A faithful transcription of all lines below is the expected answer.
══ Collected data ══
Surrogate-model predictions

Within surrogate r2SCAN+rVV10, orthorhombic palladium monosilicide (011) deposited on orthorhombic dinickel silicide (100) is found to have an ideal work of separation of 3.2 J m⁻².
cubic MgAu(110) deposited on monoclinic copper germanium sulfide (010) was studied in surrogate r2SCAN+rVV10 (remark: this method failed a lab check: work of separation), where its ideal work of separation equals 1.18 J m⁻².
═══
▶ **Reply to the exercise**
Surrogate-model predictions

Within surrogate r2SCAN+rVV10, orthorhombic palladium monosilicide (011) deposited on orthorhombic dinickel silicide (100) is found to have an ideal work of separation of 3.2 J m⁻².
cubic MgAu(110) deposited on monoclinic copper germanium sulfide (010) was studied in surrogate r2SCAN+rVV10 (remark: this method failed a lab check: work of separation), where its ideal work of separation equals 1.18 J m⁻².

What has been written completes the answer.